### What the task asks
Restate word for word the lines of the entries below, starting with the line that holds "Answer: 0 K" and ending with the line that holds "Task: estimate the r²SCAN result for interstitial", and no others.

### Input data
Task: estimate the PBE0-D3(BJ)//ωB97X-D3(BJ) result for the gas-phase dissociative electron attachment e⁻ + Hacac → CH3C(OH)CHCO + CH3⁻ (parent molecule: acetylacetone (enol)) (remark: not checked against measurements).
Answer: 0 K thermochemical threshold energy 3.82 eV

Q: What does RPBE//rev-vdW-DF2 give for the N-transfer step from adsorbed HCN to the Ru(10-15) surface, HCN* → CH* + N*?
A: The barrier height from the adsorbed reactant to the transition state is 0.85 eV and the E_a,app (from the gas-phase reactant) is -0.91 eV.

Task: estimate the r²SCAN result for a Ga atom (with a share of the trapped electrons; neighbours O at 1.94, 1.96, 2.00 and 2.28 Å; nearest metal Ga at 2.54 Å; 1.53 Å from the defect) at an O vacancy (charge 0; the missing O was bonded to 3 Ga; nearest metals Ga at 1.5 Å, Ga at 1.7 Å, Ga at 2.0 Å, Ga at 2.8 Å and Ga at 3.1 Å) in am-Ga2O3 (remark: not checked against measurements; a learned potential made the glass; with the core hole its sign may differ).
Answer: Ga 1s binding energy shift in the initial-state approximation, relative to the Ga mean in the pristine film 0.20 eV and Ga 1s binding energy shift without final-state effects, relative to the same atom in the absence of the defect 0.20 eV

Task: estimate the r²SCAN result for interstitial H at the coincidence interface of Si-terminated NiSi2(111) with Ti-terminated TiN(111) (one solute per 0.88 nm² of interface, lattice-matched at 7:12 surface cells with a 10.9° twist, mismatch strain of -2.8% and -2.8% taken up by TiN) (remark: this method missed its lab check; an idealized interface, with no sites tried inside the TiN; the conductor would break within itself first).
Answer: free-surface minus interface segregation energy per solute atom (Rice-Wang, negative = embrittling), with the solute on the NiSi2 fracture surface -0.06 eV and change in Griffith work of interfacial separation due to the solute, per unit area, solute on the NiSi2 free surface after cleavage -0.01 J m-2

Task: estimate the RPBE//rev-vdW-DF2 result for the reaction MoOBr4* → MoBr4* + O* on Si-terminated hexagonal MoSi2(10-11) (remark: only an estimate, as no saddle converged; further bonds break past the saddle).
Answer: E_a,app (from the gas-phase reactant) -1.13 eV

Task: estimate the ωB97M-V//PBE0-D3(BJ) result for gaseous CoCp(CO)(NCMe) (NCMe: acetonitrile) (remark: a ground state's spin is unsure).
Answer: spin multiplicity of the ground state 1

Q: What does LDA give for polar orthorhombic (Pca21) ZrO2 with Bi on 12.5% of the cation sites and compensating vacancies on 3.12% of the O sites (stress-free, one quasi-random Zr28Bi4O62 cell, lowest unconstrained path found for polarization reversal in 32 formula units) (remark: not checked against measurements)?
A: The polarization switching barrier is 56.6 meV per formula unit.

Q: What does r²SCAN+rVV10 give for Hf0.5Zr0.5O2 in the monoclinic P21/c phase with cation-site fractions of 6.25% La and 6.25% Al and a compensating O-site vacancy fraction of 3.12% (no applied stress, one SQS realization with cell contents Hf14Zr14La2Al2O62)?
A: The ECN of Al is 4.6, the average bond distance of Al to its bonded neighbors is 1.894 Å, the ECN of O is 3.2 and the average bond distance of O to its bonded neighbors is 2.118 Å.

Task: estimate the r²SCAN+rVV10 result for the etch step (*O)3SiH + H2O(g) → (*O)3Si(OH) + H2(g) (H2O replacing H) on α-cristobalite SiO2(101) at a single-silanol coverage of 4.9 groups/nm² (computational cell spanning 1.63 nm² in the surface plane) (remark: charges from the smooth valence density).
Answer: atoms-in-molecules charge on the reacting silicon atom in the transition structure 3.20 e and atoms-in-molecules charge on the reacting oxygen atom in the transition structure -1.41 e

Q: What does RPBE//rev-vdW-DF2 give for the reaction TiH(CH3)Cl2* + H* → Ti(CH3)Cl2* + H2* on Al-terminated Al3Ti(110) (remark: the saddle is only one stage's, and another may be higher; DFT didn't follow the whole path)?
A: The E_a relative to separately adsorbed reactants is 0.83 eV.

Q: What does r²SCAN+rVV10 on rescaled r²SCAN geometries give for C at a vacancy trap on the Ru sublattice of ruthenium monosilicide (Pm-3m) (C neighbouring 2 Si and 3 Ru, vacancy creation included, C from CH4 precursor giving off H2, Ru removed to its elemental phase) (remark: not checked against measurements)?
A: The energy of solution ΔE_sol (ZPE not included) is 5.84 eV and the solution energy with zero-point vibrational energy (ZPVE) evaluated at the r2SCAN level is 5.30 eV.

Q: What does LAK on r²SCAN geometries give for an O atom (bonded to 3 In and 1 Ga; to 3 In without the defect; 3.89 Å from the defect) at an O vacancy (charge 0; the missing O was bonded to 1 In, 1 Ga and 2 Zn; nearest metals In at 1.9 Å, Zn at 2.0 Å, Zn at 2.2 Å, Ga at 2.3 Å and Zn at 3.6 Å) in low-density amorphous structure of InGaZnO4 at 5.53 grams per cubic centimetre (remark: such values missed their lab check; a learned potential made the glass)?
A: The oxygen-17 quadrupolar coupling C_Q is 3.11 MHz.

Q: What does transition-state theory with Eckart tunneling on PBE0-D3(BJ)//ωB97X-D3(BJ) give for gas-phase abstraction from NbBr5 by atomic hydrogen to form NbBr4 and HBr (remark: not checked against measurements)?
A: The common logarithm of the high-pressure limiting rate coefficient in cm³ molecule⁻¹ s⁻¹ at 100 °C is -9.7, the common logarithm of the high-pressure limiting rate coefficient in cm³ molecule⁻¹ s⁻¹ at 200 °C is -9.7, the common logarithm of the high-pressure limiting rate coefficient in cm³ molecule⁻¹ s⁻¹ at 300 °C is -9.7 and the common logarithm of the high-pressure limiting rate coefficient in cm³ molecule⁻¹ s⁻¹ at 400 °C is -9.6.

Q: What does HSE06+D3(BJ)//r²SCAN+rVV10 give for Al_6/1T-PtSe2 (monolayer) (no reaction with the surface) (remark: the same calculation in r2SCAN+rVV10 missed its lab check; a larger cell may hold a lower, longer shape; rests on an intact structure that is metastable against reacting with the surface)?
A: The energy of the heaped or upright form less the flat-lying form is 0.36 eV.

Q: What does RPA@PBEsol//r²SCAN+rVV10 give for adsorbed SiCl4 on the clean (001) surface of C54-TiSi2 (molecularly adsorbed at 0.64 per nm²) (remark: not checked against measurements; the thin slab distorts; the surface is metastable, as it has a lower form; at best metastable, as a reacted form is lower in r2SCAN+rVV10)?
A: The ΔE_ads (negative means binding) is -0.48 eV.

Task: estimate the scalar-relativistic r²SCAN result for the K–Ge pair (neutral atoms, isolated) (lab energies for Ge on stationary K, classical scattering off the repulsive wall of the lowest electronic state found) (remark: not checked against measurements).
Answer: stopping cross section due to elastic nuclear collisions at 286 eV 495 eV Å², stopping cross section due to elastic nuclear collisions at 857 eV 851 eV Å², stopping cross section due to elastic nuclear collisions at 2858 eV 1400 eV Å² and stopping cross section due to elastic nuclear collisions at 8573 eV 2070 eV Å²

Task: estimate the ωB97X-D3(BJ) result for gaseous MoCl3⁺ (triplet, cation of: molybdenum trichloride).
Answer: minimum center–ligand bond length r(Mo–Cl) 2.150 Å, maximum centre-to-ligand Mo–Cl distance 2.168 Å, minimum Cl-Mo-Cl angle 115 degrees and max. bond angle Cl-Mo-Cl 130 degrees

Q: What does r²SCAN+rVV10 give for the reaction Si-CH3 + HCl → Si-Cl + CH4 of one molecule with one Si-CH3 bond in methylated silica glass (SiCOH) with three Si atoms for every two methyl groups (simulation cell Si27C18O45H54) (after reaction at one Si–C bond (1.83 Å) chosen for its low-lying transition state, where the attacked Si had 3 O and 1 C neighbors and the leaving C had 3 H and 1 Si, at 111°, 111° and 111° to the bond) (remark: the glass is a bond-switching model)?
A: The distance between the attacked Si and the Cl of the molecule is 2.03 Å.

Q: What does r²SCAN give for a Zn atom (bonded to 4 O and 1 H; to 5 O without the defect; 1.96 Å from the defect) at an O vacancy holding one H (charge +1; as H on metal; the missing O was bonded to 1 In, 1 Ga and 2 Zn; nearest metals Ga at 1.8 Å, Zn at 2.0 Å, In at 2.1 Å, Zn at 2.7 Å and Zn at 3.0 Å) in amorphous In-Ga-Zn oxide (In:Ga:Zn = 5:1:6) (remark: not checked against measurements; a learned potential made the glass; without the cell's charged background, about 0.2 eV higher per unit of positive charge; with the core hole its sign may differ)?
A: The Zn 1s binding energy shift in the initial-state approximation, relative to the Zn mean in the pristine film is 0.64 eV and the Zn 1s binding energy shift without final-state effects, relative to the same atom in the absence of the defect is 0.63 eV.

Q: What does PBEsol give for Si/Sn co-substituted Pca2₁ HfO2 (Si on 3.12% of cation sites, Sn on 3.12% of cation sites) (no applied stress, one SQS realization with cell contents Hf30SiSnO64) (remark: not checked against measurements)?
A: The tr(ε_∞)/3 is 5.09.

Q: What does PBE0-D3(BJ)/SMD//B3LYP-D4 give for the aqueous cleavage of the Si-O bond of Si(CH3)-O at a corner of the cage Si4O6, whose other corners bear H (a cluster model of a low-k organosilicate) by HF2⁻ (extra explicit waters: 3, etchant: 1 M, mechanism: associative) (remark: this method missed its lab check)?
A: The Gibbs free energy of the reactant complex relative to the separated reactants at 25 °C is 31.6 kJ mol⁻¹, the ΔG of TS1 for Si-F bond formation at 25 °C with respect to the separate reactants is 53.4 kJ mol⁻¹, the Gibbs free energy of the intermediate (adduct) relative to the separated reactants at 25 °C is 35.9 kJ mol⁻¹, the relative Gibbs energy of TS2 at 25 °C (Si-O cleavage and 2 H transfers, separated reactants set to zero) is 41.5 kJ mol⁻¹ and the Gibbs energy ΔG of the post-reactive complex relative to the reactants at infinite separation (25 °C) is -40.9 kJ mol⁻¹.

Task: estimate the BEEF-vdW on rev-vdW-DF2 geometries result for an ordered monolayer of the alkyne C10H18 (Ge-H* + R-C≡CH → Ge-CH=CHR*, R = octyl) on (100)-oriented germanium (2x1 reconstruction, each dimer atom passivated by one hydrogen atom) (coverage 3.13 molecules nm⁻², 1 per surface cell) (remark: not checked against measurements).
Answer: average reaction energy per adsorbate (uncoated surface and gas as reference, negative = favourable) -2.19 eV

Task: estimate the CCSD(T)//PBE0-D3(BJ) result for the gas-phase reaction Cd(NEtMe)2 → Cd(NHMe)(NEtMe) + C2H4 (remark: not checked against measurements).
Answer: heat of reaction at 298 K (ΔH, negative if exothermic) 80.5 kJ mol⁻¹

Task: estimate the r²SCAN+rVV10//rev-vdW-DF2 result for SiFI3 adsorbed on the Ni/Si-terminated NiSi(111) surface (remark: the same calculation in rev-vdW-DF2 missed its lab check on binding energies).
Answer: harmonic ΔG_ads at 200 °C, 10 Pa 0.58 eV, harmonic ΔG_ads at 300 °C, 10 Pa 0.85 eV and harmonic ΔG_ads at 400 °C, 10 Pa 1.11 eV

Task: estimate the binary-encounter-Bethe (BEB) theory on Hartree-Fock orbitals with an ωB97M-V threshold result for gaseous Sb(OEt) (name: ethoxoantimony) (remark: not checked against measurements).
Answer: total cross section for ionization by electron impact at 8 eV 0.0429 Å², total cross section for ionization by electron impact at 10 eV 0.582 Å², total cross section for ionization by electron impact at 12 eV 1.21 Å², total cross section for ionization by electron impact at 15 eV 2.45 Å², total cross section for ionization by electron impact at 20 eV 4.85 Å² and total cross section for ionization by electron impact at 30 eV 8.26 Å²

Task: estimate the LC-ωPBE-D3(BJ)/SMD//B3LYP-D4 result for the neutral hydrolysis of the Si-N bond in the silicon oxynitride cluster model Si(OSiH3)2(OH)-NHSiH3 in water (associative mechanism in pure water, 3 extra explicit H2O, alternative to the lowest-energy path found) (remark: this method missed its lab check; ωB97M-V's Si-N barriers are far below those from measured etch rates).
Answer: Gibbs free energy of activation ΔG‡ at 25 °C for the greatest climb from the reactants or any previously reached minimum 81.2 kJ mol⁻¹

Q: What does DD-PBE0 on HSE06 geometries give for B on Si's site next to Pt on Si's site in diamond cubic Si (Fd-3m) (charge 0, spin 1/2, about C3v symmetry, nucleus: Si with 1 B at 2.07 Å and 3 Si at 2.38 to 2.40 Å, 2.07 Å from the atom with the most spin, mean of 3 alike)?
A: The spin-up minus spin-down electron count in the atom's Voronoi cell is 0.015 electrons.

Q: What does transition-state theory on r²SCAN+rVV10 give for the reaction HfCl4 → HfCl3* + Cl* at a full inhibitor layer of 1,2-ethanedithiol (bound by ethanedithiol → C2H4* + 2 S* + H2; 2.0 per nm²), less one molecule per cell, on bare W(110) surface (in-plane cell area 1.48 nm², pressure of the gas 10 Pa) (remark: not checked against measurements; from a constrained structure, not a true saddle; the inhibitors move aside, over an unknown barrier; the product can fall back, so it assumes a further step that takes 1 s; with estimated vibrations)?
A: The log10(r_net / s⁻¹) per site at 150 °C, competing reactions neglected is -1.3, the log10(r_net / s⁻¹) per site at 250 °C, competing reactions neglected is -1.0 and the log10(r_net / s⁻¹) per site at 350 °C, competing reactions neglected is -0.7.

Task: estimate the PBE0-D3(BJ)//ωB97X-D3(BJ) result for gaseous Mo(EtCp)(CO)2 (name: dicarbonyl(ethylcyclopentadienyl)molybdenum).
Answer: change in electronic energy from doublet to quartet 0.18 eV

Task: estimate the transition-state theory on rev-vdW-DF2//r²SCAN+rVV10 result for bis(tert-butylimido)bis(dimethylamido)molybdenum adsorbed on a full inhibitor layer of acetylacetone (enol) (bound by Hacac → C5H7O2* + ½ H2; 3.3 per nm²), less one molecule per cell, on bare Mo(110) (1.54 nm² cell, gas at 10 Pa) (remark: not checked against measurements; with estimated vibrations).
Answer: log₁₀ of the equilibrium fractional surface coverage of the undissociated molecule at 250 °C, reactions excluded -9.2

Q: What does PBEsol on r²SCAN geometries give for Na-for-Ti substitution in amorphous TiN (average over sites) (remark: not checked against measurements; a learned potential made the glass)?
A: The substitution energy with bulk Na and bulk Ti as reference states is 2.78 eV.

Q: What does RPBE on r²SCAN geometries give for Co migration by the vacancy mechanism in VN (P-6m2) (on V's site, paired with a vacancy of V, rich limits set by the pure elements or spontaneous vacancies, ignoring other compounds) (remark: the same calculation in r2SCAN missed its lab check; diffusion in real samples may be far faster)?
A: The E_a for diffusion, equilibrium c_v, V-rich is 5.89 eV and the E_a for diffusion, equilibrium c_v, N-rich is 3.94 eV.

### Completed exercise
Answer: 0 K thermochemical threshold energy 3.82 eV

Q: What does RPBE//rev-vdW-DF2 give for the N-transfer step from adsorbed HCN to the Ru(10-15) surface, HCN* → CH* + N*?
A: The barrier height from the adsorbed reactant to the transition state is 0.85 eV and the E_a,app (from the gas-phase reactant) is -0.91 eV.

Task: estimate the r²SCAN result for a Ga atom (with a share of the trapped electrons; neighbours O at 1.94, 1.96, 2.00 and 2.28 Å; nearest metal Ga at 2.54 Å; 1.53 Å from the defect) at an O vacancy (charge 0; the missing O was bonded to 3 Ga; nearest metals Ga at 1.5 Å, Ga at 1.7 Å, Ga at 2.0 Å, Ga at 2.8 Å and Ga at 3.1 Å) in am-Ga2O3 (remark: not checked against measurements; a learned potential made the glass; with the core hole its sign may differ).
Answer: Ga 1s binding energy shift in the initial-state approximation, relative to the Ga mean in the pristine film 0.20 eV and Ga 1s binding energy shift without final-state effects, relative to the same atom in the absence of the defect 0.20 eV

Task: estimate the r²SCAN result for interstitial H at the coincidence interface of Si-terminated NiSi2(111) with Ti-terminated TiN(111) (one solute per 0.88 nm² of interface, lattice-matched at 7:12 surface cells with a 10.9° twist, mismatch strain of -2.8% and -2.8% taken up by TiN) (remark: this method missed its lab check; an idealized interface, with no sites tried inside the TiN; the conductor would break within itself first).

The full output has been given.